◆ Try it
Answer with the exact lines of the following material from the one containing "bottom) 7.5 Å³ |" through the one containing "-20 meV/% |", both end lines included.

◆ Data records
· · · · ·

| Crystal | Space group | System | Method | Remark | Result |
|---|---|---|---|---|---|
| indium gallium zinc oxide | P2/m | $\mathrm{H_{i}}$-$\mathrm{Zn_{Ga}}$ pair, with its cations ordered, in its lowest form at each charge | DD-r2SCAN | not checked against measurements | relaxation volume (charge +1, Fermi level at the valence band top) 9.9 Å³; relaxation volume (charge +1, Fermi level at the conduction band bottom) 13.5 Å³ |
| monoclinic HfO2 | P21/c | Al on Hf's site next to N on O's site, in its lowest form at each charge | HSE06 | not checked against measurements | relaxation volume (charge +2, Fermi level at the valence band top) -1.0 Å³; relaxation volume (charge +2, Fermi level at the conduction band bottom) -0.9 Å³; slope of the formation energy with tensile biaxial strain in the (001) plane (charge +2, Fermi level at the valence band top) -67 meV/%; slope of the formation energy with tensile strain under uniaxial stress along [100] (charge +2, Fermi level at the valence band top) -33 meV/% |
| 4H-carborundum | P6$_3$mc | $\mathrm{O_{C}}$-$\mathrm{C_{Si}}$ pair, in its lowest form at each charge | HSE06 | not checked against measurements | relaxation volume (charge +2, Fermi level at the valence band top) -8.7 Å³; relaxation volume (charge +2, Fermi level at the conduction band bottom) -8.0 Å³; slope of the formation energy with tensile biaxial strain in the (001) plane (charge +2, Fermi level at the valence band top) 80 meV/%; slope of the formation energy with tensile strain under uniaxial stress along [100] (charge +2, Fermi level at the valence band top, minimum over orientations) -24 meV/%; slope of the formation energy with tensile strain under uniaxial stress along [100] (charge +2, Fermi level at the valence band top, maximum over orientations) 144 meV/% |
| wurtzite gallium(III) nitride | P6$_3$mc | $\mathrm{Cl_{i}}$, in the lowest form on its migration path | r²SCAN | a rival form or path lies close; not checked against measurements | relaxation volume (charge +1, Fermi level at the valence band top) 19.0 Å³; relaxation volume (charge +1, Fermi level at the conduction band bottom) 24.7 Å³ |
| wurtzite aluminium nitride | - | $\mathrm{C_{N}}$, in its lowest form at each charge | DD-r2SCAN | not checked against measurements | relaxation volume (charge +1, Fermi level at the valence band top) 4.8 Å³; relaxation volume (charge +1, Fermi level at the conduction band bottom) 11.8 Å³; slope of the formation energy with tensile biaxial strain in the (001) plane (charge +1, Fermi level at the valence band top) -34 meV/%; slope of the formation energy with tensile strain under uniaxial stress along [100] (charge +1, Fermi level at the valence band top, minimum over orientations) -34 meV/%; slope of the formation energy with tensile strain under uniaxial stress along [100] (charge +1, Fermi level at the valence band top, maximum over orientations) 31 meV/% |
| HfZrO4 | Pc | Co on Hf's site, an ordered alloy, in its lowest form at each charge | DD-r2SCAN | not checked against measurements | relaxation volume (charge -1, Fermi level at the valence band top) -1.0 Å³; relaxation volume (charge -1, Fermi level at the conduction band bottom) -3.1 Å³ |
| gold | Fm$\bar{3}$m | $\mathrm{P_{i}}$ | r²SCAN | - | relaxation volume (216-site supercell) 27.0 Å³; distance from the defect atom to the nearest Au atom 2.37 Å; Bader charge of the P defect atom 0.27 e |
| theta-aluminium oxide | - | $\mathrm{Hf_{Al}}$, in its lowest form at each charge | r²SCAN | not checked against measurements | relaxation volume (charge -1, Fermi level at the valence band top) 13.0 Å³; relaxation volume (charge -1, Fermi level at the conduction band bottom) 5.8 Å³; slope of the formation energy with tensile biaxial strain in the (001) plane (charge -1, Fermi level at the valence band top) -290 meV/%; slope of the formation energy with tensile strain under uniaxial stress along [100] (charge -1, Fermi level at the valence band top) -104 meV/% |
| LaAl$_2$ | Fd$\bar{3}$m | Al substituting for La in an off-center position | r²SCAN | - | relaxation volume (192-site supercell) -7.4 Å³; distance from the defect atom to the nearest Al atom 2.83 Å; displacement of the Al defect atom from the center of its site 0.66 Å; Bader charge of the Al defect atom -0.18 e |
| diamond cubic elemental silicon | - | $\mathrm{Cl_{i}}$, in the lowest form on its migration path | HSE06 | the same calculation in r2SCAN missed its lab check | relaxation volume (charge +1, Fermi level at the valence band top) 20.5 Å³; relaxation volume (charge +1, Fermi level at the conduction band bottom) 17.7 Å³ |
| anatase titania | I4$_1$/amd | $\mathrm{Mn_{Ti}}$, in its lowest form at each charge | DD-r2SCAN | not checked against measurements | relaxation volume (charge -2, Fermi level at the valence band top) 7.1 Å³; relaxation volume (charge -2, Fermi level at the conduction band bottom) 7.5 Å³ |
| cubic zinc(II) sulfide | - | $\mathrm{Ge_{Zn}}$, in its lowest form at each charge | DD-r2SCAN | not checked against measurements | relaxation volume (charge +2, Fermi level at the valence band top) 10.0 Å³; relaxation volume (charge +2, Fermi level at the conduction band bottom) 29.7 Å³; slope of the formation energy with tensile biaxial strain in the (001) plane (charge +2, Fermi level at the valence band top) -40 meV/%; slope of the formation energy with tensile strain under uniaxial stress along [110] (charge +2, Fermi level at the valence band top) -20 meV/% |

· · · · ·

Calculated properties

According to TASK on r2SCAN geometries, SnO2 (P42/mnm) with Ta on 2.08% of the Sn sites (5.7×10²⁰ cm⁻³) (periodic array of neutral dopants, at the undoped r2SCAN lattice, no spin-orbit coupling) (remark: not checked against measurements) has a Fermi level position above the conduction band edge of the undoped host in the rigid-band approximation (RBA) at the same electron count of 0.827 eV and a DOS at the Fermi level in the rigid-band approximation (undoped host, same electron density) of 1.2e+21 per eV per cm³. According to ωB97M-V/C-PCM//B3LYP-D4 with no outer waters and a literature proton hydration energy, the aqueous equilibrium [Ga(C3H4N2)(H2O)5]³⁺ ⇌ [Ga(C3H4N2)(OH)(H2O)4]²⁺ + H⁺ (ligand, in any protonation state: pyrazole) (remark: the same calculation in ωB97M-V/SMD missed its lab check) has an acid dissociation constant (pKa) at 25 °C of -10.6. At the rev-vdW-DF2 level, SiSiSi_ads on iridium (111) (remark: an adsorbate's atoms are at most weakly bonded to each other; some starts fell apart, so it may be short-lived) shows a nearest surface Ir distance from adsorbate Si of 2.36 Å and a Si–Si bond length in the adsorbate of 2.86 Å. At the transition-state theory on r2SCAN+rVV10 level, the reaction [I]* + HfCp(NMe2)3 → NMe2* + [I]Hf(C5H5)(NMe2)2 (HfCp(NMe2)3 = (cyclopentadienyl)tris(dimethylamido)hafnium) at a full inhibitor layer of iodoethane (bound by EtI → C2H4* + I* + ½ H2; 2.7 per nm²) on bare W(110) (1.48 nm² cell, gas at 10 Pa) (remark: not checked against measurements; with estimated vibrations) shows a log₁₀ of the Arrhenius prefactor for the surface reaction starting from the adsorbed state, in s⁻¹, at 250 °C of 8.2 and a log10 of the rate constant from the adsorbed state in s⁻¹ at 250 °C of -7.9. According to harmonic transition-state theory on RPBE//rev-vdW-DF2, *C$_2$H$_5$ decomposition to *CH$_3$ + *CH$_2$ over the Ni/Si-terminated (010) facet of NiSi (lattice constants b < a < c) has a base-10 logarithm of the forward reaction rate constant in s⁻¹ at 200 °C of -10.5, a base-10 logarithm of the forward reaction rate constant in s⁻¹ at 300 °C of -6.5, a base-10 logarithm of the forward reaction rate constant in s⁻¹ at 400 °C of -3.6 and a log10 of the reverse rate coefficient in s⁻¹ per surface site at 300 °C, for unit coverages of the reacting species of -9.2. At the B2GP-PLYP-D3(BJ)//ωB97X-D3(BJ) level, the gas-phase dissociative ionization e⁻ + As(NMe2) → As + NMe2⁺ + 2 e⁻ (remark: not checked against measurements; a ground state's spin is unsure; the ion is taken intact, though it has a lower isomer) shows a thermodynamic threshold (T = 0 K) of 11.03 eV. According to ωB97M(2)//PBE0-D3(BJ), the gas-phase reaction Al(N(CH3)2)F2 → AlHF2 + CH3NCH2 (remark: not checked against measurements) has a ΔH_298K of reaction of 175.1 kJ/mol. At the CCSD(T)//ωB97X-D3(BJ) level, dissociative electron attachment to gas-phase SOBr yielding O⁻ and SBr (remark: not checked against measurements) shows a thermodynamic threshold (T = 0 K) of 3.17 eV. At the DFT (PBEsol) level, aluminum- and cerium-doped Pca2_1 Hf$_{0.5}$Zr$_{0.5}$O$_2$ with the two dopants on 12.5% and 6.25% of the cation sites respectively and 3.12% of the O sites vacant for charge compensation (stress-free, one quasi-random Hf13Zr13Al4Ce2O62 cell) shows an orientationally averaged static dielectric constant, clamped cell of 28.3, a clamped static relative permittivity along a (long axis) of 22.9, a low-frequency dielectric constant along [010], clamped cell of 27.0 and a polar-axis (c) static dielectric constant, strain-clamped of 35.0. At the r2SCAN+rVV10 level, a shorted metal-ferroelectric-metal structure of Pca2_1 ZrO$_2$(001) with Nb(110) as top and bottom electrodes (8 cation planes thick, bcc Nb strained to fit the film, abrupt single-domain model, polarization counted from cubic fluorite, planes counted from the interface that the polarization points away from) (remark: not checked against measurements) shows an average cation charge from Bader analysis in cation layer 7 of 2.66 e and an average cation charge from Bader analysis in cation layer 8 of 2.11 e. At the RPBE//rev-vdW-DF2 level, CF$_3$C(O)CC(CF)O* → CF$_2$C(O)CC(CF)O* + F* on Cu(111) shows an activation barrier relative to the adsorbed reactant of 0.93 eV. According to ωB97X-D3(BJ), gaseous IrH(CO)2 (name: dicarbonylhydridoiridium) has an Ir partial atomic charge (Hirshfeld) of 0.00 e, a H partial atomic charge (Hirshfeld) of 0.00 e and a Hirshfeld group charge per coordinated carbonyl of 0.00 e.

· · · · ·

◆ Solved exercise
| anatase titania | I4$_1$/amd | $\mathrm{Mn_{Ti}}$, in its lowest form at each charge | DD-r2SCAN | not checked against measurements | relaxation volume (charge -2, Fermi level at the valence band top) 7.1 Å³; relaxation volume (charge -2, Fermi level at the conduction band bottom) 7.5 Å³ |
| cubic zinc(II) sulfide | - | $\mathrm{Ge_{Zn}}$, in its lowest form at each charge | DD-r2SCAN | not checked against measurements | relaxation volume (charge +2, Fermi level at the valence band top) 10.0 Å³; relaxation volume (charge +2, Fermi level at the conduction band bottom) 29.7 Å³; slope of the formation energy with tensile biaxial strain in the (001) plane (charge +2, Fermi level at the valence band top) -40 meV/%; slope of the formation energy with tensile strain under uniaxial stress along [110] (charge +2, Fermi level at the valence band top) -20 meV/% |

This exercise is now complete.